### WORK ITEM
Lines to restate from the data below: from the one containing "A: The mean Bader charge (K) is 0.80" to the one containing "Answer: states at", both included. Give them again exactly, and only them.

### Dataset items
Task: estimate the r2SCAN result for orthorhombic Nb3Mo5 (Imm2).
Answer: mean Bader basin volume (Nb) 15.0 Å³ and mean Bader basin volume (Mo) 17.3 Å³

Q: What does r2SCAN+rVV10 give for monoclinic K3LaCe2Se6 (C2/m)?
A: The mean Bader charge (K) is 0.80 e, the mean Bader charge (La) is 1.85 e, the mean Bader charge (Ce) is 1.82 e and the mean Bader charge (Se) is -1.32 e.

Task: estimate the r2SCAN+U result for rhombohedral BaMn(CO3)2 (R-3).
Answer: elastic constant (C15) -9.3 GPa

Q: What does r2SCAN + spin-orbit coupling give for tetragonal Rb3Ca2Cl7 (I4/mmm)?
A: The valence spin splitting is 0.00 meV, the valence spin splitting coefficient α is 0.00 eV Å, the conduction spin splitting is 0.00 meV and the conduction spin splitting coefficient α is 0.00 eV Å.

Q: What does r2SCAN give for monoclinic WNi2Pd6 (C2/m)?
A: The net moment is 0.00 μB/atom.

Task: estimate the r2SCAN result for monoclinic Y6IrS5 (C2/m).
Answer: states at the Fermi level 0.60 per eV per atom

Q: What does r2SCAN+rVV10 give for trigonal K2Pt(SH)6 (P-3)?
A: The mean Bader charge (K) is 0.85 e, the mean Bader charge (Pt) is 0.58 e, the mean Bader charge (H) is -0.01 e and the mean Bader charge (S) is -0.37 e.

Q: What does r2SCAN+rVV10 give for eriochalcite (CuCl2·2H2O)?
A: The gap slope with pressure is -72.6 meV/GPa, the computed gap slope with log volume is 1.61 eV, the computed least direct gap slope with log volume is 1.61 eV, the log moment slope with log volume is 0.12 and the hydrostatic bulk modulus is 22.2 GPa.

Q: What does r2SCAN give for LaMg4Ni2 (P42/mnm)?
A: The colour CIELAB (L*) is 83, the colour CIELAB (a*) is 2, the colour CIELAB (b*) is -3 and the colour CIELAB (C*) is 4.

Q: What does r2SCAN give for tetragonal GdCo4B4 (P4_2/nmc)?
A: The field gradient Vzz (Gd) is -5.97 ×10²¹ V/m², the field gradient's asymmetry (Gd) is 0.00, the quadrupole coupling size (Gd) is 183 MHz, the highest NQR line (Gd) is 91.6 MHz, the field gradient Vzz (Co) is -2.40 ×10²¹ V/m² and the field gradient's asymmetry (Co) is 0.22.

Task: estimate the r2SCAN result for Rb2KTlF6 (P21/c).
Answer: volume 19.6 Å³/atom

Q: What does r2SCAN+rVV10 give for monoclinic Na2ThUSe4 (P2/m)?
A: The sizes of spin moments (with spin-orbit coupling, U) is 2.49 μB.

### EXERCISE ANSWER
A: The mean Bader charge (K) is 0.80 e, the mean Bader charge (La) is 1.85 e, the mean Bader charge (Ce) is 1.82 e and the mean Bader charge (Se) is -1.32 e.

Task: estimate the r2SCAN+U result for rhombohedral BaMn(CO3)2 (R-3).
Answer: elastic constant (C15) -9.3 GPa

Q: What does r2SCAN + spin-orbit coupling give for tetragonal Rb3Ca2Cl7 (I4/mmm)?
A: The valence spin splitting is 0.00 meV, the valence spin splitting coefficient α is 0.00 eV Å, the conduction spin splitting is 0.00 meV and the conduction spin splitting coefficient α is 0.00 eV Å.

Q: What does r2SCAN give for monoclinic WNi2Pd6 (C2/m)?
A: The net moment is 0.00 μB/atom.

Task: estimate the r2SCAN result for monoclinic Y6IrS5 (C2/m).
Answer: states at the Fermi level 0.60 per eV per atom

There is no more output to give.